▸ **Work order**:
Within the lines below, find those that hold the string "surfaces" and copy each one.
Start of Excerpted data
A fitted model's guesses (not simulated directly).

Q: What does ML-r2SCAN+U give for MnIn$_2$TeO$_8$ [#65]?
A: The E$_{form}$ is -1.6 eV per atom.

Task: estimate the ML-r2SCAN+D3 result for amorphous As38Ga14Sb23S25 (remark: a learned potential made the glass).
Answer: predicted band gap excluding tail states 1.3 eV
Crystal	Symmetry	Case	Functional	Remark	Result
ScPtSb (110) (F-43m) on a manganese dioxide (100) (P4_2/mnm) substrate	-	-	ML-r2SCAN+rVV10	this method failed a lab check	work per unit area to separate the interface into two free surfaces 2.52 J m-2
ordered Hg0.75Cd1.25AsBr	P2/m, no. 10	-	ML-r2SCAN+rVV10	-	electron band mass 0.175 m_0
Ca3 Cu1 Ni1	P2_1/m, no. 11	-	ML-r²SCAN	-	ρ(300 K) 21.4 μΩ·cm
Cl4 Cs1 F2 Nb1 Ti1	P2_1/c, no. 14	-	ML-r2SCAN+U+rVV10	-	electron band mass 24.1 m_0
Ti3Ta in contact with a-HfO2	-	-	ML-r²SCAN	a learned potential made the glass	W_sep (unrelaxed) 4.05 J m-2
a-Hf2Sc2O7 on silicon	-	-	ML-r2SCAN with hybrid band edges	a learned potential made the glass; this method failed a lab check	electron barrier height 1.52 eV
O9 S2 Sb2 Sr1	P3_121, no. 152	-	ML-r²SCAN	-	bulk elastic modulus 36.3 GPa
Al1 Cr4 Cu1 S8	F-43m, no. 216	-	ML-r²SCAN	without LO-TO splitting	highest optical phonon frequency at Γ 424 1/cm
CaLaCrTiO6	P21	-	ML-r2SCAN+U	-	bulk elastic modulus 189 GPa
Fe5 Nb1 O24 P6	P1, no. 1	(101) surface plane, from the bulk band edges	ML-HSE	-	valence band maximum below the vacuum level 7.07 eV
TaPt2/silicon (001) interface, with segregated Al	-	-	ML-r2SCAN with HSE06 band edges	this method failed a lab check	Schottky barrier height for electrons 0.63 eV
SnSb2Te4 (0001) (R-3m) on an antimony telluride (0001) (R-3m) substrate	-	-	ML-r2SCAN+rVV10	this method failed a lab check	work per unit area to separate the interface into two free surfaces 0.32 J m-2
ordered Ga0.5Al0.5As	R3m, no. 160	H_{i}, at the chemical potential limit most favorable to the defect	ML-r2SCAN with HSE06 band edges	further charges may be stable	defect formation energy with EF halfway between the VBM and CBM 2.07 eV
Sb(0001) on LiTaO3(10−10) (lithium niobate structure)	-	-	ML-r2SCAN+rVV10 with HSE06 band edges	-	Schottky barrier height for electrons 1.78 eV
Al2 Be1 O6 Si1	I4_1/amd, no. 141	-	ML-r²SCAN	-	electronic part of the relative permittivity (εel) 2.97
interface of gallium arsenide with aluminum antimonide on GaAs(110)	-	-	ML-HSE06 + spin-orbit coupling	this method failed a lab check	conduction band offset (second layer relative to the first layer) -0.17 eV
U2Mg2Be15	R-3m	(01-15) surface	ML-r²SCAN	-	surface energy σ 1.98 J m-2
Hg3 P3 S2 Se6 Te1	P-1, no. 2	-	ML-r2SCAN and r2SCAN+rVV10	-	total (electronic + ionic) dielectric constant 15.3
Br2 O4 Sr1	Ccce, no. 68	-	ML-r2SCAN+rVV10	-	hole effective mass mh* 2.41 m_0
cadmium germanium nitride	Pna2_1, no. 33	Fe_{Ge}	ML-r2SCAN with HSE06 band edges	further charges may be stable	(0/−1) defect level above the top of the valence band 1.60 eV
BaPdReO6	P312	-	ML-r2SCAN and HSE06	-	electronic part of the relative permittivity (εel) 5.19
ZrPdPtAu	I-4m2	-	ML-r²SCAN	-	shear modulus G 77 GPa
Ga2 Li4 Pt1 Ti1	P-4m2, no. 115	-	ML-GGA-PBEsol	-	bulk elastic modulus 76 GPa
Ga1 In2 Na3 O6	C2/m, no. 12	-	ML-r²SCAN	-	predicted energy gap 3.01 eV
End of Excerpted data
▸ **Solution to the exercise**:
ScPtSb (110) (F-43m) on a manganese dioxide (100) (P4_2/mnm) substrate	-	-	ML-r2SCAN+rVV10	this method failed a lab check	work per unit area to separate the interface into two free surfaces 2.52 J m-2
SnSb2Te4 (0001) (R-3m) on an antimony telluride (0001) (R-3m) substrate	-	-	ML-r2SCAN+rVV10	this method failed a lab check	work per unit area to separate the interface into two free surfaces 0.32 J m-2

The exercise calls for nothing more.